→ EXERCISE AIM: Please copy every line of the records below that holds the word "rhombohedral".

→ Data items:
-- Opening Marker --
Estimates, from a fitted model

Columns: ML-estimated enthalpy of formation [eV/at.]; ML-estimated isotropic shear modulus [GPa]; ML-estimated atomic volume [Å³ per atom]; ML-estimated T_m [K]
ordered LaSb0.5As0.5 is -1.51, 35.3, 31.6, 2100
V2Te7Ge is -0.26, 14.2, 27.1, 930
lead(IV) iodide is -0.32, 5.6, 44.2, 520
Ho4Sb6O21 (I213) is -2.44, 77, 12.69, 1900
FeO3 is -0.80, 12.4, 14.00, 440
rhenium tetrafluoride is -2.12, 18.8, 13.35, 670
LaAl12 is -0.18, 42.0, 18.58, 1100
AgSb2Pd4 is -0.42, 28.1, 17.33, 1200
Er3CuP3SO16 is -2.81, 44.8, 12.43, 1400
rubidium hexabromoplatinate is -1.19, 7.0, 31.6, 800
LuMn2 is -0.15, 56, 16.83, 1600
Cu0.4Zn0.6Cr2Se4 (Fd-3m) is -0.72, 31.3, 20.4, 1400
cubic LaNa3N2 (Ia-3, cubic) is -0.48, 31.5, 17.29, 1100
Eu3NbGa6Ni2 is -0.57, 40.3, 19.46, 1200
Er2ScI9 is -1.51, 8.7, 40.4, 1100
tetragonal SC2 (P42/mnm, tetragonal) is 0.37, 5.4, 17.87, 570
NaICl2O2 is -0.94, 8.7, 21.4, 500
rhombohedral Dy2Al17 (R-3m, rhombohedral) is -0.22, 46.5, 18.09, 1200
Co2NiP is -0.44, 76, 10.82, 1400
BaCeNb2Sn2O10 is -2.80, 48.8, 14.58, 1500
Mn2.8N1.95Zn0.2 is -0.44, 88, 10.69, 1600
W4S11 (Pnma) is -0.56, 25.8, 20.3, 1100
manganese diphosphide is -0.46, 130, 13.29, 1400
Ag2P is 0.02, 28.6, 17.60, 1100
Mg2N3 is -0.37, 52, 11.42, 1200
strontium selenogallate is -1.23, 20.8, 26.8, 1300
tetragonal Mg4S3 (I41/amd, tetragonal) is -1.46, 31.8, 19.68, 1700
Mg0.11Fe0.89O is -1.64, 56, 10.23, 1600
rhombohedral aluminum oxyfluoride (R-3m, rhombohedral) is -3.73, 105, 9.59, 1800
Rb2GePbO4 is -1.77, 15.5, 19.53, 1100
Bi3Re4Cl3O17 is -1.51, 16.8, 16.74, 860
Na2S8H2Ru3 is -0.60, 26.0, 17.00, 940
-- Closing Marker --
→ REPLY TO THE EXERCISE:
rhombohedral Dy2Al17 (R-3m, rhombohedral) is -0.22, 46.5, 18.09, 1200
rhombohedral aluminum oxyfluoride (R-3m, rhombohedral) is -3.73, 105, 9.59, 1800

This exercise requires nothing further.